Your output should be the line with "Hf8Al4N9 & P-6m2" followed by every remaining line of the entries, reproduced exactly.
+-------+
ML estimates for real and hypothetical materials (not calculations):

Te-As-Sb-Ga glass (35 at.% As, 12 at.% Sb and 11 at.% Ga, balance Te) was studied in ML-HSE (remark: a learned potential made the glass), where its estimated E_gap (excl. tail states) equals 1.39 eV.
S-Si-As glass (9 at.% Si and 7 at.% As, balance S) was studied in ML-r2SCAN+D3 (remark: a learned potential made the glass), where its estimated E_gap (excl. tail states) equals 2.49 eV.
amorphous Ta56Si44 oxynitride with 34% N was studied in ML-HSE (remark: a learned potential made the glass), where its estimated band gap (tail states included) equals 3.22 eV.
Within ML-r2SCAN+D3, Se-Si-Ge glass (24 at.% Si and 22 at.% Ge, balance Se) (remark: a learned potential made the glass) is found to have an estimated E_gap (excl. tail states) of 1.79 eV.
amorphous Si93Sc7 oxide was studied in ML-HSE (remark: a learned potential made the glass), where its estimated band gap (tail states included) equals 6.24 eV.
Within ML-HSE, tin silicon scandium oxide glass (Si/(Sn+Si+Sc) = 0.28, Sc/(Sn+Si+Sc) = 0.07) (remark: a learned potential made the glass) is found to have an estimated band gap (tail states included) of 3.99 eV.
amorphous Al54Se36Sc10 oxynitride with 10% N was studied in ML-r²SCAN (remark: a learned potential made the glass), where its estimated band gap (tail states included) equals 3.10 eV.
magnesium titanium oxide glass (Mg₀.₈₇Ti₀.₁₃O₁.₁₃) was studied in ML-r²SCAN (remark: a learned potential made the glass), where its estimated band gap (tail states included) equals 3.30 eV.
Within ML-HSE, MgSiON glass (27.8 at.% Mg, 17.8 at.% Si, 36.5 at.% O and 18 at.% N) (remark: a learned potential made the glass) is found to have an estimated band gap (tail states included) of 3.90 eV.
LaGaON glass (23.2 at.% La, 20.5 at.% Ga, 37.7 at.% O and 18.6 at.% N) was studied in ML-r²SCAN (remark: a learned potential made the glass), where its estimated band gap (tail states included) equals 2.61 eV.
amorphous Si55La32Al13 oxide was studied in ML-r²SCAN (remark: a learned potential made the glass), where its estimated band gap (tail states included) equals 4.50 eV.
amorphous Si86Hf9Mg5 oxide was studied in ML-r²SCAN (remark: a learned potential made the glass), where its estimated band gap (tail states included) equals 4.69 eV.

Crystal & Symmetry & Functional & Remark & Predicted band gap [eV] \\
\hline
Hf8Al4N9 & P-6m2 & ML-r2SCAN meta-GGA & - & 0.00 \\
EuSc3CN2F10 & P-1 & ML-rev-vdW-DF2 & - & 0.12 \\
La3YSn4O14 & R-3m & ML-r2SCAN meta-GGA & - & 3.58 \\
rhombohedral Mg$_{2}$RhCu$_{2}$ & R$\bar{3}$m, #166 & ML-r2SCAN meta-GGA & - & 0.00 \\
rhombohedral Pt$_{2}$CuAg & R$\bar{3}$m, #166 & ML-r²SCAN+rVV10 & - & 0.00 \\
tetragonal Ta$_{2}$MnMo$_{5}$ & I4/mmm, #139 & ML-r2SCAN meta-GGA & - & 0.00 \\
monoclinic LiLa2US6 & P2_1/c & ML-r2SCAN meta-GGA & - & 1.46 \\
rhombohedral DyBiTe$_{3}$ & R3m, #160 & ML-rev-vdW-DF2 & 4f levels left out & 0.87 \\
+-------+
RESULT OF THIS EXERCISE →
Hf8Al4N9 & P-6m2 & ML-r2SCAN meta-GGA & - & 0.00 \\
EuSc3CN2F10 & P-1 & ML-rev-vdW-DF2 & - & 0.12 \\
La3YSn4O14 & R-3m & ML-r2SCAN meta-GGA & - & 3.58 \\
rhombohedral Mg$_{2}$RhCu$_{2}$ & R$\bar{3}$m, #166 & ML-r2SCAN meta-GGA & - & 0.00 \\
rhombohedral Pt$_{2}$CuAg & R$\bar{3}$m, #166 & ML-r²SCAN+rVV10 & - & 0.00 \\
tetragonal Ta$_{2}$MnMo$_{5}$ & I4/mmm, #139 & ML-r2SCAN meta-GGA & - & 0.00 \\
monoclinic LiLa2US6 & P2_1/c & ML-r2SCAN meta-GGA & - & 1.46 \\
rhombohedral DyBiTe$_{3}$ & R3m, #160 & ML-rev-vdW-DF2 & 4f levels left out & 0.87 \\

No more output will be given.